#### EXERCISE AIM
Reproduce only the top of the records, down to and including the line containing "10. Zr6RhSn (Pm-3), neutral".

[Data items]

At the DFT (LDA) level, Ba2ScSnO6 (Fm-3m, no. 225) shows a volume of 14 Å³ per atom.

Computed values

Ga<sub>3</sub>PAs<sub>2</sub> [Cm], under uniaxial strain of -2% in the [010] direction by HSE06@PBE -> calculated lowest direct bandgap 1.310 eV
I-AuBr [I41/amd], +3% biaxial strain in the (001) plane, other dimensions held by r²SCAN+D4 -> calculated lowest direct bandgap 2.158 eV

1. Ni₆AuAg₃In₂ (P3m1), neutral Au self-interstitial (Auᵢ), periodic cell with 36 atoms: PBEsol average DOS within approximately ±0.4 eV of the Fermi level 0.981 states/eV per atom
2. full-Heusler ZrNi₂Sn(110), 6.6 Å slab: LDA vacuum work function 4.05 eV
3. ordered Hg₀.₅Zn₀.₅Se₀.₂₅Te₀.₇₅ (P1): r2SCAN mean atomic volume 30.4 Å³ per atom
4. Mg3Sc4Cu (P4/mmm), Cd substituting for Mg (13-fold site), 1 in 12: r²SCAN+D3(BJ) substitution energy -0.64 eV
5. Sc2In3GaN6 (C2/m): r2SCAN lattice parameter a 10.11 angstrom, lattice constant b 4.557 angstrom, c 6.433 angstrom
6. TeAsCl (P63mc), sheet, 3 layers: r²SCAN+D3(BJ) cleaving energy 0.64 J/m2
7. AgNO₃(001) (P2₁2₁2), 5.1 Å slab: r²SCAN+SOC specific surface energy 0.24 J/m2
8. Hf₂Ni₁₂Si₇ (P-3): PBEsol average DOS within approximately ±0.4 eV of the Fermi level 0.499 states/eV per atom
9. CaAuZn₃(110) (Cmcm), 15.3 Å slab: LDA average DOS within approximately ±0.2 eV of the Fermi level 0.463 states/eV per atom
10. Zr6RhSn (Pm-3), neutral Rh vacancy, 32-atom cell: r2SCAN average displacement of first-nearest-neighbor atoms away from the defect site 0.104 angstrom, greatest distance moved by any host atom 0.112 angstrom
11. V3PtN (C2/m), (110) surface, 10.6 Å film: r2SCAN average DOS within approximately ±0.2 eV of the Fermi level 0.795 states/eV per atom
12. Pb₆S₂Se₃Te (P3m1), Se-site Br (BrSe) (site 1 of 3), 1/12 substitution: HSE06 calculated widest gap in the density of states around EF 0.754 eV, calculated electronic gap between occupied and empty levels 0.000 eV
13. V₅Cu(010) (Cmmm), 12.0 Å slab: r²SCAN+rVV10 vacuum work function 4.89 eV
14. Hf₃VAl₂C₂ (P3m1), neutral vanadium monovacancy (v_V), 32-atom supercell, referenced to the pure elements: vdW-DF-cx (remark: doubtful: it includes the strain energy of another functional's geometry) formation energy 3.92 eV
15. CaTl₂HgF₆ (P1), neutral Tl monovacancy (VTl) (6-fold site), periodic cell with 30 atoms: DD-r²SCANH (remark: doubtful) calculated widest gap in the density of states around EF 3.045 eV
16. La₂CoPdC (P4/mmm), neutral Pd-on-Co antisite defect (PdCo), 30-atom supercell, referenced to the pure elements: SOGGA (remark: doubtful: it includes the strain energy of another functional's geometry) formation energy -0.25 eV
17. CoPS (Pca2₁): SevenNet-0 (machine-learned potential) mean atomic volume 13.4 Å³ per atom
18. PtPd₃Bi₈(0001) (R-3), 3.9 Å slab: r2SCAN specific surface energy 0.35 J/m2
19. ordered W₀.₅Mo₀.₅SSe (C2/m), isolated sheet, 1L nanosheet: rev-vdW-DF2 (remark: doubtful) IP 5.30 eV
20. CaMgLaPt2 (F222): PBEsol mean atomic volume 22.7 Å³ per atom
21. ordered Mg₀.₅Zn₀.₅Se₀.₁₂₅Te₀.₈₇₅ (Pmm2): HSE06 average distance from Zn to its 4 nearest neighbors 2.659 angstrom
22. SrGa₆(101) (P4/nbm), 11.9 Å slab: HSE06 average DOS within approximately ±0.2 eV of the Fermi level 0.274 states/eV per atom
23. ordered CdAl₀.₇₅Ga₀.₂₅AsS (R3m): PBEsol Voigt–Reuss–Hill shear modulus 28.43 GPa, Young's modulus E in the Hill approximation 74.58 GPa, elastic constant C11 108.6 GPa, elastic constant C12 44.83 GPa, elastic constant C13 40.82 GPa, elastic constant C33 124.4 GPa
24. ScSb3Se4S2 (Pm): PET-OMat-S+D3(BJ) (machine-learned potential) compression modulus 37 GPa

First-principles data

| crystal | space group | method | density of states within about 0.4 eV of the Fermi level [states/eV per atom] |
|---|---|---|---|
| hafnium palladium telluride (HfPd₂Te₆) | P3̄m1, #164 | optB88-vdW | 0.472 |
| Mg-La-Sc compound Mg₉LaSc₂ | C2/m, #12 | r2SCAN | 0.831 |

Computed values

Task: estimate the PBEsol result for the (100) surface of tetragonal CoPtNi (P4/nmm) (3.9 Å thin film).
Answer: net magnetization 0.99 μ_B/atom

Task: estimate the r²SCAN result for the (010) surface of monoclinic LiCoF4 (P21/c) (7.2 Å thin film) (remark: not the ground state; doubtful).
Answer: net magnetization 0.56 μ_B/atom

#### WRITTEN ANSWER
At the DFT (LDA) level, Ba2ScSnO6 (Fm-3m, no. 225) shows a volume of 14 Å³ per atom.

Computed values

Ga<sub>3</sub>PAs<sub>2</sub> [Cm], under uniaxial strain of -2% in the [010] direction by HSE06@PBE -> calculated lowest direct bandgap 1.310 eV
I-AuBr [I41/amd], +3% biaxial strain in the (001) plane, other dimensions held by r²SCAN+D4 -> calculated lowest direct bandgap 2.158 eV

1. Ni₆AuAg₃In₂ (P3m1), neutral Au self-interstitial (Auᵢ), periodic cell with 36 atoms: PBEsol average DOS within approximately ±0.4 eV of the Fermi level 0.981 states/eV per atom
2. full-Heusler ZrNi₂Sn(110), 6.6 Å slab: LDA vacuum work function 4.05 eV
3. ordered Hg₀.₅Zn₀.₅Se₀.₂₅Te₀.₇₅ (P1): r2SCAN mean atomic volume 30.4 Å³ per atom
4. Mg3Sc4Cu (P4/mmm), Cd substituting for Mg (13-fold site), 1 in 12: r²SCAN+D3(BJ) substitution energy -0.64 eV
5. Sc2In3GaN6 (C2/m): r2SCAN lattice parameter a 10.11 angstrom, lattice constant b 4.557 angstrom, c 6.433 angstrom
6. TeAsCl (P63mc), sheet, 3 layers: r²SCAN+D3(BJ) cleaving energy 0.64 J/m2
7. AgNO₃(001) (P2₁2₁2), 5.1 Å slab: r²SCAN+SOC specific surface energy 0.24 J/m2
8. Hf₂Ni₁₂Si₇ (P-3): PBEsol average DOS within approximately ±0.4 eV of the Fermi level 0.499 states/eV per atom
9. CaAuZn₃(110) (Cmcm), 15.3 Å slab: LDA average DOS within approximately ±0.2 eV of the Fermi level 0.463 states/eV per atom
10. Zr6RhSn (Pm-3), neutral Rh vacancy, 32-atom cell: r2SCAN average displacement of first-nearest-neighbor atoms away from the defect site 0.104 angstrom, greatest distance moved by any host atom 0.112 angstrom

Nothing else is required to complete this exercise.